**TASK BRIEF**
Tally every line of the records below that includes "velocity", and reply with the total alone.

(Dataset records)
===

{"compound": "In7Ag12Ba2", "space_group": "P-6", "method": "DFT-r2SCAN", "per-atom electron population of the occupied Ba(5p) states": 6.0, "barium 5p band centre (filled states only, Fermi level at zero) [eV]": -13.99, "per-atom electron population of the occupied Ag(4d) states": 9.8, "silver 4d band centre (filled states only, Fermi level at zero) [eV]": -5.08, "per-atom electron population of the occupied In(5s) states": 1.4, "indium 5s band centre (filled states only, Fermi level at zero) [eV]": -5.60}
{"compound": "HfScCa2O6", "space_group": "P2_1/c", "method": "DFT-r2SCAN", "modulus of the O atomic spin moment with SO coupling [μB]": 0.17, "total spin magnetization with SOC [μB per formula unit]": 0.99}
{"compound": "In2Au5Ag", "space_group": "Pbam", "method": "DFT-r2SCAN", "E_f [eV atom⁻¹]": -0.13}
{"compound": "half-Heusler BiNiZr", "method": "DFT-r2SCAN", "cell volume per atom [Å^3/atom]": 20.2}
{"compound": "Zn9Pt2Sc3", "space_group": "Immm", "method": "DFT-r2SCAN", "Bader partial charge averaged over Sc sites [e]": 1.59, "Bader partial charge averaged over Pt sites [e]": -1.36, "Bader partial charge averaged over Zn sites [e]": -0.23}
{"compound": "RbCs2P2", "space_group": "C2/c", "method": "r2SCAN+rVV10", "μ_Cs [μB]": 0.03, "μ_P [μB]": 0.15}
{"compound": "CdIBr", "space_group": "P3m1", "method": "DFT-HSE06", "calculated direct gap Eg^dir [eV]": 3.23, "calculated E_gap with SO coupling [eV]": 2.81, "calculated lowest direct energy gap with spin–orbit effects [eV]": 2.85}
{"compound": "PtNb6Ti", "space_group": "Amm2", "method": "DFT-r2SCAN", "cell volume per atom [Å^3/atom]": 17.3}
{"compound": "CsBaO4", "space_group": "I4_1/amd", "method": "DFT-r2SCAN", "cell volume per atom [Å^3/atom]": 20.2}
{"compound": "C3H7NO2S", "space_group": "P2_12_12_1", "method": "r2SCAN+rVV10", "mean C Bader volume [Å^3]": 6.7, "mean H Bader volume [Å^3]": 4.5, "mean O Bader volume [Å^3]": 17.6, "mean N Bader volume [Å^3]": 12.7, "mean S Bader volume [Å^3]": 27.0}
{"compound": "ordered Sr0.5Ca0.5As", "space_group": "P-62m", "method": "r2SCAN+rVV10", "mean Sr Bader volume [Å^3]": 20.4, "mean Ca Bader volume [Å^3]": 15.2, "mean As Bader volume [Å^3]": 38.8}
{"compound": "La4Sb3S", "space_group": "P2/c", "method": "r2SCAN+rVV10", "E_f [eV atom⁻¹]": -1.73}
{"compound": "CuPO4", "space_group": "C2/c", "method": "DFT-r2SCAN", "electric field gradient (EFG) Vzz at copper nuclei [×10²¹ V/m²]": -16.1, "copper electric field gradient (EFG) asymmetry parameter": 0.09, "Cu quadrupolar coupling magnitude [MHz]": 85.9, "max. NQR freq. (Cu) [MHz]": 43.0, "electric field gradient (EFG) Vzz at phosphorus nuclei [×10²¹ V/m²]": 0.63, "phosphorus electric field gradient (EFG) asymmetry parameter": 0.95}
{"compound": "PuBaF6", "space_group": "R-3m", "method": "r2SCAN+U", "E_f [eV atom⁻¹]": -3.94}
{"compound": "TbNaSi2O6", "space_group": "P2_1/c", "method": "DFT-r2SCAN", "hole mass 18° off [10−1] [m_0]": 4.0, "hole mass 2° off [101] [m_0]": 6.2, "mh* along b [m_0]": 17}
{"compound": "Bi4Ca2Ba3", "space_group": "C2/m", "method": "DFT-HSE06", "calculated energy gap [eV]": 0.00}
{"compound": "GaNaGe2O6 pyroxene", "method": "DFT-r2SCAN", "energy above the hull (EAH) [meV/atom]": 0.0, "cohesive energy [eV atom⁻¹]": 4.82, "volumetric mass density [g cm⁻³]": 4.87}
{"compound": "FrCu2F6", "space_group": "I41/amd", "method": "DFT-r2SCAN", "mean Fr Bader volume [Å^3]": 39.2, "mean Cu Bader volume [Å^3]": 7.6, "mean F Bader volume [Å^3]": 13.4}
{"compound": "Rh3Ni2O8", "space_group": "C2/m", "method": "r2SCAN+U", "largest spin magnetic moment in an atom-centered sphere [μB]": 1.63}
{"compound": "Ga5Ni2La", "space_group": "Immm", "method": "DFT-r2SCAN", "E_f [eV atom⁻¹]": -0.57}
{"compound": "AlCu", "space_group": "Cm", "method": "DFT-r2SCAN", "D(EF) [per eV per atom]": 0.23}
{"compound": "Na2HfCl6", "space_group": "R-3", "method": "r2SCAN+rVV10", "splitting of the top two valence bands [eV]": 0.15}
{"compound": "MgFeVP4O14", "space_group": "P1", "method": "r2SCAN+U", "energy above the hull (EAH) [meV/atom]": 27, "volumetric mass density [g cm⁻³]": 3.06}
{"compound": "Cr4FeCuSe4S4", "space_group": "F-43m", "method": "DFT-r2SCAN", "effective valence band density of states (300 K) [cm^-3]": 2.1e+19, "energy separation to the next valence band of the same spin [eV]": 0.00, "energy distance to the opposite-spin VBM [eV]": 0.41}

r²SCAN gives Y2C electride (space group R-3m) a D(E) averaged from about 0.2 eV below to about 0.2 eV above E_F of 0.760 states/eV per atom and an average Fermi velocity of 2.259 10⁵ m/s.

vdW-DF3-opt2 predicts that ZrS (space group P4/nmm) has a D(E) averaged from about 0.2 eV below to about 0.2 eV above E_F of 0.684 states/eV per atom and an average Fermi velocity of 4.799 10⁵ m/s.

PBEsol predicts that Ta4Mn3 (space group I4/mmm) (at the lattice parameters of Ta4Mo3) has a D(E) averaged from about 0.2 eV below to about 0.2 eV above E_F of 0.298 states/eV per atom.

r2SCAN+SOC predicts that Ru2AgCu3 (space group Amm2) (+1.5% uniaxial strain along [001]) has a D(E) averaged from about 0.2 eV below to about 0.2 eV above E_F of 1.043 states/eV per atom, a strain energy per atom of 1.270 meV per atom and a stress along the uniaxial loading direction (positive for tension) of 1.928 GPa.

HSE06 gives Zr3VIn2C2 (space group P3m1) a D(E) averaged from about 0.2 eV below to about 0.2 eV above E_F of 0.252 states/eV per atom, a G_VRH of 95.34 GPa, a modulus of elasticity (Hill average) of 230.6 GPa, an elastic modulus C11 of 272.7 GPa, an elastic modulus C12 of 67.72 GPa and an elastic modulus C13 of 64.63 GPa.

HSE06 predicts that CaWMnP2 (space group I-4m2) has a D(E) averaged from about 0.2 eV below to about 0.2 eV above E_F of 0.426 states/eV per atom, a spin polarization near E_F of -15.54 % and a highest spin moment of any atom of 3.425 μ_B.

HSE06 gives Ca3HgO (space group Pm-3m) (at the lattice parameters of Ca3ZnO) a D(E) averaged from about 0.2 eV below to about 0.2 eV above E_F of 0.423 states/eV per atom and an elastic modulus C44 of 49.93 GPa.

r²SCAN predicts that ZrCu2Si (space group P63/mmc) has a D(E) averaged from about 0.2 eV below to about 0.2 eV above E_F of 0.145 states/eV per atom.

PBEsol gives ordered Hf0.25Zr0.75N (space group C2/m) (ε_[100] = +0.75%, uniaxial) a D(E) averaged from about 0.2 eV below to about 0.2 eV above E_F of 0.312 states/eV per atom, a strain energy per atom of 0.663 meV per atom and a stress along the uniaxial loading direction (positive for tension) of 2.567 GPa.

r²SCAN predicts that Pt3Ni3Ge4 (space group Cm) has a D(E) averaged from about 0.2 eV below to about 0.2 eV above E_F of 0.421 states/eV per atom.

PBEsol+SOC gives Fe2MnNi (space group Fm-3m) (at the lattice parameters of Fe2MnPt) a D(E) averaged from about 0.2 eV below to about 0.2 eV above E_F of 1.243 states/eV per atom, a highest spin moment of any atom of 2.917 μ_B and a maximum on-site orbital magnetic moment (absolute value) of 0.086 μ_B.

optB88-vdW gives NbCoNi (space group Cmcm) a D(E) averaged from about 0.2 eV below to about 0.2 eV above E_F of 0.791 states/eV per atom.

rev-vdW-DF2 predicts that WSn2S6 (space group C2/m) (ε_[010] = +1%, uniaxial) has a D(E) averaged from about 0.2 eV below to about 0.2 eV above E_F of 0.506 states/eV per atom, a strain energy per atom of 0.519 meV per atom and a stress along the uniaxial loading direction (positive for tension) of 0.963 GPa.

r2SCAN+SOC gives PtCu3Al3 (space group R3m) a D(E) averaged from about 0.2 eV below to about 0.2 eV above E_F of 0.322 states/eV per atom.

r²SCAN gives Pb3Si4C3 (space group R3m) (remark: doubtful) a D(E) averaged from about 0.2 eV below to about 0.2 eV above E_F of 0.245 states/eV per atom.

HSE06 gives CoPt5Cu4 (space group P4/mmm) a D(E) averaged from about 0.2 eV below to about 0.2 eV above E_F of 0.372 states/eV per atom, a spin polarization near E_F of -7.55 % and a highest spin moment of any atom of 2.490 μ_B.

WC predicts that CsCl-type CoSi (space group Pm-3m) (ε_[001] = +1.6%, uniaxial) has a D(E) averaged from about 0.2 eV below to about 0.2 eV above E_F of 0.842 states/eV per atom, an average Fermi velocity of 2.613 10⁵ m/s, a spin polarization near E_F of -53.25 % and a highest spin moment of any atom of 0.498 μ_B.

rSCAN gives MoTaS2Te2 (space group P-6m2) a D(E) averaged from about 0.2 eV below to about 0.2 eV above E_F of 0.668 states/eV per atom.

HSE06 gives In3AuAl3Ge2 (space group P-62m) (remark: doubtful) a D(E) averaged from about 0.2 eV below to about 0.2 eV above E_F of 0.315 states/eV per atom.

LDA+SOC gives AlB2N2P (space group Imm2) a D(E) averaged from about 0.2 eV below to about 0.2 eV above E_F of 0.126 states/eV per atom.

HISS gives ScRhGe (space group P-62m) (ε_[11-20] = -0.8%, uniaxial) a D(E) averaged from about 0.2 eV below to about 0.2 eV above E_F of 0.218 states/eV per atom, a strain energy per atom of 0.744 meV per atom and a stress along the uniaxial loading direction (positive for tension) of -1.944 GPa.

OFR2 predicts that ordered HfSSe0.5Te0.5 (space group Cm) (at a pressure of 4 GPa) has a D(E) averaged from about 0.2 eV below to about 0.2 eV above E_F of 0.074 states/eV per atom.

LDA predicts that FeCo2Ni (space group I-4m2) (+1.6% biaxial strain in the (001) plane, other dimensions held) has a D(E) averaged from about 0.2 eV below to about 0.2 eV above E_F of 0.922 states/eV per atom, an average Fermi velocity of 2.959 10⁵ m/s, a spin polarization near E_F of -41.52 %, a highest spin moment of any atom of 2.519 μ_B, a MAE (positive for easy axis) of 0.026 meV per atom and a K_u of 0.396 MJ/m³.

r²SCAN predicts that Pt3Ni4Cu (space group I4/mmm) has a D(E) averaged from about 0.2 eV below to about 0.2 eV above E_F of 1.113 states/eV per atom, a spin polarization near E_F of -70.55 % and a highest spin moment of any atom of 0.862 μ_B.

r²SCAN predicts that ReRh5Ni2 (space group I4/mmm) (at 16 GPa) has a D(E) averaged from about 0.2 eV below to about 0.2 eV above E_F of 0.991 states/eV per atom, a spin polarization near E_F of -21.54 % and a highest spin moment of any atom of 0.600 μ_B.

PBEsol gives La5As4Sb (space group R-3m) a D(E) averaged from about 0.2 eV below to about 0.2 eV above E_F of 0.169 states/eV per atom.

PBEsol gives LaScPtNiZn4 (space group Amm2) a D(E) averaged from about 0.2 eV below to about 0.2 eV above E_F of 0.491 states/eV per atom.

AM05 predicts that Sc3ZrAu2 (space group P4/mmm) has a D(E) averaged from about 0.2 eV below to about 0.2 eV above E_F of 0.924 states/eV per atom.

r2SCAN+SOC gives Ni3Zn (space group I4/mmm) (remark: doubtful: the average over energy may be far from the value at the Fermi level itself, and can even change the other way) a D(E) averaged from about 0.2 eV below to about 0.2 eV above E_F of 0.890 states/eV per atom.

HSE12s+SOC gives ordered Hf0.5Zr0.5Rh2 (space group F-43m) a D(E) averaged from about 0.2 eV below to about 0.2 eV above E_F of 0.892 states/eV per atom.

rMS-RPBEl predicts that Ni3Te4 (space group C2/m) has a D(E) averaged from about 0.2 eV below to about 0.2 eV above E_F of 0.570 states/eV per atom.

LDA gives Sr2VSe4 (space group I4/mmm) a D(E) averaged from about 0.2 eV below to about 0.2 eV above E_F of 0.461 states/eV per atom, a spin polarization near E_F of 80.47 % and a highest spin moment of any atom of 1.096 μ_B.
First-principles data

When Hf single atom on pristine 2D hexagonal bilayer SiO$_{2}$, free-standing (adatom at its binding site) is calculated with r2SCAN+rVV10, the Bader effective charge of Hf, positive for electron loss is 1.76 e, the Hirshfeld spin population of Hf, N↑ − N↓ is 1.14 μB, the net spin moment is 2 μB, the nearest-neighbour Hf–O distance is 1.97 Å and the nearest-neighbour Hf–Si distance is 2.74 Å.
We ran r2SCAN+rVV10 on the reaction GeCl4(g) → GeCl3* + Cl* (dissociative adsorption) at neighbouring atoms of two dimers in one row (bare Ge and bare Ge) on H/Si(001)-(2×1), H-covered everywhere but the reaction site (cell cross-section 2.36 nm² parallel to the surface) and found that its bond distance of the new Ge-Ge bond in the product state is 2.44 Å and its bond distance of the new Cl-Ge bond in the product state is 2.18 Å.
When an N atom (in C8H18MoN2; bonded to C and Mo; accepting an H bond from O; one of 2 alike) of the adsorbed product of the step O-Mo(NtBu)2(NMe2)* + H → O-Mo(NtBu)2* + HNMe2 (earlier: Mo(NtBu)2(NMe2)2 binds at O-H and loses NMe2 as HNMe2) on α-cristobalite SiO2(101) with 4.9 single silanols per nm² (coverage 0.61 per nm²) is calculated with PBEsol ΔSCF on r2SCAN+rVV10 geometries (remark: not checked against measurements; the product may have lower forms), the core-level N 1s binding-energy shift (relative to N bonded to C and Mo in gaseous Mo(NtBu)2(NMe2)2) is 0.77 eV.
When a vacancy of oxygen at the 180-degree domain wall on (100) in polar orthorhombic (Pca21) HfO$_{2}$ (tetragonal mode preserved across the wall, polar layers in registry, charge state +2, defect at (0.25, 0.25, 0.25) in the nonpolar parent cell, 4-fold coordinated O site, one defect per 51 Å² of wall, wall motion with O remaining inside its cation tetrahedron) is calculated with PBEsol on r2SCAN+rVV10 geometries (remark: not checked against measurements; depends on the cell's width), the intrinsic domain-wall motion barrier (no defect) for the same wall area is 0.321 eV.
We ran rev-vdW-DF2 + harmonic transition-state theory on indiffusion of atomic hydrogen at the aluminum/iridium-terminated IrAl(110) surface (the most weakly bound atom of an adsorbed layer of 9.8 H atoms/nm² (5 per cell), with the others left on the surface, from its most stable site on the surface to that up to 2.15 Å deep, no tunneling) (remark: not checked against measurements; the saddle leads to a state with another adatom moved) and found that its decadic logarithm of the 200 °C rate coefficient in s⁻¹ is -0.8, its decadic logarithm of the 300 °C rate coefficient in s⁻¹ is 1.6 and its decadic logarithm of the 400 °C rate coefficient in s⁻¹ is 3.3.
We ran transition-state theory on HSE06-D3(BJ)//r2SCAN+rVV10 on (cyclopentadienyl)tris(dimethylamido)hafnium adsorbed on a full inhibitor layer of 2,2,6,6-tetramethyl-3,5-heptanedione (enol) (bound by Hthd + NH2* → C11H19O2* + NH3; 1.7 per nm²), less one molecule per cell, on amorphous Si$_{3}$N$_{4}$ surface with 4.3 NH$_{2}$ nm⁻² and 4.3 NH nm⁻² (10 Pa gas pressure, 1.16 nm² cell) (remark: not checked against measurements; one patch of a glass that a learned potential made; the reference layer relaxed to a lower form; the slab has a lower form; with estimated vibrations) and found that its log10 of the equilibrium fractional coverage by the intact molecule at 250 °C, ignoring reactions is -6.6.
We ran dielectric-dependent range-separated hybrid r2SCAN on CH on Te's site in free-standing monolayer 2H-MoTe2 (remark: a charge is only barely stable) and found that its q at E$_{F}$ = E$_{VBM}$ + E$_{g}$/2 is -1 e, its upper limit of the stable charge-state range is 1 e and its lowest thermodynamically stable charge state is -1 e.
We ran r2SCAN on r2SCAN+rVV10 geometries on a C atom (bonded to 3 H and N; one of 8 alike) of intact adsorbed Zr(NMe2)4 on bare Si(100) p(2×2) surface with tilted dimers (coverage = 0.85/nm2) and found that its C Bader charge (ground state) is 0.39 e, its Bader charge of C with the core hole (hole charge included) is -0.78 e, its Bader electrons gained by the adsorbate upon core-hole creation (overestimates the charge transfer) is 0.30 and its range of initial-state C 1s core-level shifts among like atoms (max − min) is 0.52 eV.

Simulation summary

1. Th2HfO6 [Immm]: r2SCAN+rVV10 crystal density 10.30 g/cm3, energy above the lowest-energy combination of other phases 109 meV/atom, cohesive energy of the solid 8.07 eV per atom
2. Ta2NbB6 [P6/mmm, no. 191]: DFT-r2SCAN crystal density 10.48 g/cm3, energy above the lowest-energy combination of other phases 44 meV/atom, cohesive energy of the solid 7.32 eV per atom, D(EF) 0.34 per eV per atom
3. Mg7TiO9 [I4/mcm, no. 140]: DFT-HSE06 crystal density 3.61 g/cm3, energy above the lowest-energy combination of other phases 25 meV/atom
4. Zr4Au2C3 [P-3m1]: DFT-r2SCAN crystal density 9.45 g/cm3, energy above the lowest-energy combination of other phases 61 meV/atom, cohesive energy of the solid 6.65 eV per atom, D(EF) 0.31 per eV per atom
5. ZnO [Immm]: DFT-r2SCAN crystal density 6.02 g/cm3, energy above the lowest-energy combination of other phases 86 meV/atom, cohesive energy of the solid 3.68 eV per atom; vs observed: ZnO (P63mc): cohesive energy = 728.18 kJ/mol (atomisation enthalpy at 298 K); ZnO (wurtzite, P63mc): density = 5.7 g/cm³ (300 K)
6. AcRhO3 [Pnma, no. 62]: r2SCAN+rVV10 crystal density 9.66 g/cm3, energy above the lowest-energy combination of other phases -89 meV/atom, cohesive energy of the solid 6.04 eV per atom
7. CaBe2As2 [P-3m1, no. 164]: r2SCAN+rVV10 crystal density 3.95 g/cm3, energy above the lowest-energy combination of other phases -107 meV/atom, cohesive energy of the solid 3.99 eV per atom
8. Be4CdPo3Te2 [Imm2, no. 44]: DFT-r2SCAN crystal density 6.49 g/cm3, energy above the lowest-energy combination of other phases 47 meV/atom, cohesive energy of the solid 3.00 eV per atom
9. NaGdGe28Te6Se24 [Pm, no. 6]: DFT-r2SCAN crystal density 5.28 g/cm3, energy above the lowest-energy combination of other phases 82 meV/atom, cohesive energy of the solid 3.37 eV per atom
10. MgCr3N4 [Pm-3m, no. 221]: DFT-r2SCAN crystal density 5.50 g/cm3, energy above the lowest-energy combination of other phases 74 meV/atom, cohesive energy of the solid 4.71 eV per atom, D(EF) 0.33 per eV per atom
11. Sr2CoRuO6 [C2/m]: DFT-r2SCAN crystal density 5.84 g/cm3, energy above the lowest-energy combination of other phases 3 meV/atom, cohesive energy of the solid 5.25 eV per atom
12. Rb2Ge2SiO7 [Cc, no. 9]: r2SCAN+rVV10 crystal density 3.99 g/cm3, energy above the lowest-energy combination of other phases 35 meV/atom, cohesive energy of the solid 5.12 eV per atom
13. Ba3Y2O5F2 [I4/mmm, no. 139]: DFT-r2SCAN crystal density 5.40 g/cm3, energy above the lowest-energy combination of other phases 21 meV/atom, cohesive energy of the solid 6.10 eV per atom
14. CaBiO(PO4) [P21/c]: DFT-r2SCAN crystal density 5.06 g/cm3, energy above the lowest-energy combination of other phases 23 meV/atom, cohesive energy of the solid 5.22 eV per atom
15. PrScS3 [Pnma, no. 62]: r2SCAN+rVV10 crystal density 4.20 g/cm3, energy above the lowest-energy combination of other phases -15 meV/atom
16. Zr12Sn2WTcO32 [Fmm2, no. 42]: DFT-r2SCAN crystal density 6.56 g/cm3, energy above the lowest-energy combination of other phases 105 meV/atom, cohesive energy of the solid 6.93 eV per atom
17. Pt3InGe5 [Imm2, no. 44]: DFT-r2SCAN crystal density 10.50 g/cm3, energy above the lowest-energy combination of other phases 50 meV/atom, cohesive energy of the solid 4.65 eV per atom, D(EF) 0.28 per eV per atom
18. WB3 [P-6m2, no. 187]: DFT-r2SCAN crystal density 10.28 g/cm3, energy above the lowest-energy combination of other phases 44 meV/atom, cohesive energy of the solid 6.90 eV per atom, D(EF) 0.26 per eV per atom
19. LiIn7Ge7O24(SO4) [P1, no. 1], ISPIN = 1: DFT-r2SCAN crystal density 5.32 g/cm3, cohesive energy of the solid 4.67 eV per atom
20. InTa2WSe6 [P-6, no. 174]: DFT-r2SCAN crystal density 7.46 g/cm3, energy above the lowest-energy combination of other phases 30 meV/atom, cohesive energy of the solid 4.90 eV per atom, D(EF) 0.33 per eV per atom
21. Ti2Ni4Pd5Al [P4/mmm, no. 123]: DFT (LDA) crystal density 9.77 g/cm3, energy above the lowest-energy combination of other phases 38 meV/atom, D(EF) 0.34 per eV per atom
22. ZrCl3 [C2/m, no. 12]: r2SCAN+rVV10 crystal density 3.23 g/cm3, energy above the lowest-energy combination of other phases 4 meV/atom, cohesive energy of the solid 4.59 eV per atom; vs observed: ZrCl3 (hexagonal): density = 3 g/cm³
23. CoTcSi14N32 [P-1, no. 2]: DFT-r2SCAN crystal density 4.61 g/cm3, energy above the lowest-energy combination of other phases 418 meV/atom, cohesive energy of the solid 5.25 eV per atom
24. SnB6 [R-3m, no. 166]: DFT-r2SCAN crystal density 3.62 g/cm3, energy above the lowest-energy combination of other phases 207 meV/atom, cohesive energy of the solid 5.57 eV per atom
25. KNaBaCu4O8 [Fmm2, no. 42]: r2SCAN+U crystal density 4.40 g/cm3, energy above the lowest-energy combination of other phases 22 meV/atom
26. Ca4Cu3Ga [Pm, no. 6]: DFT-r2SCAN crystal density 3.18 g/cm3, energy above the lowest-energy combination of other phases 37 meV/atom, cohesive energy of the solid 3.04 eV per atom, D(EF) 0.64 per eV per atom
27. Ti2Co2Au2Al [I4/mmm, no. 139]: DFT-r2SCAN crystal density 10.38 g/cm3, energy above the lowest-energy combination of other phases 141 meV/atom, cohesive energy of the solid 4.59 eV per atom, D(EF) 0.51 per eV per atom
28. CsY18Au38 [Fmm2, no. 42]: DFT-r2SCAN crystal density 12.13 g/cm3, energy above the lowest-energy combination of other phases 29 meV/atom
29. TiTaAuN [P-3m1, no. 164]: DFT-r2SCAN crystal density 13.09 g/cm3, energy above the lowest-energy combination of other phases 67 meV/atom, cohesive energy of the solid 6.20 eV per atom, D(EF) 0.65 per eV per atom
30. TlInF4 [C2/c, no. 15]: DFT-r2SCAN crystal density 6.51 g/cm3, energy above the lowest-energy combination of other phases -5 meV/atom, cohesive energy of the solid 3.89 eV per atom
31. RaZrTi5O3N5 [I4/mmm]: DFT-r2SCAN crystal density 6.34 g/cm3, energy above the lowest-energy combination of other phases 72 meV/atom, cohesive energy of the solid 6.59 eV per atom, D(EF) 0.24 per eV per atom
32. NdAgO2 [R-3m, no. 166]: DFT-r2SCAN crystal density 6.37 g/cm3, energy above the lowest-energy combination of other phases 22 meV/atom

===

**REPLY TO THE TASK**
4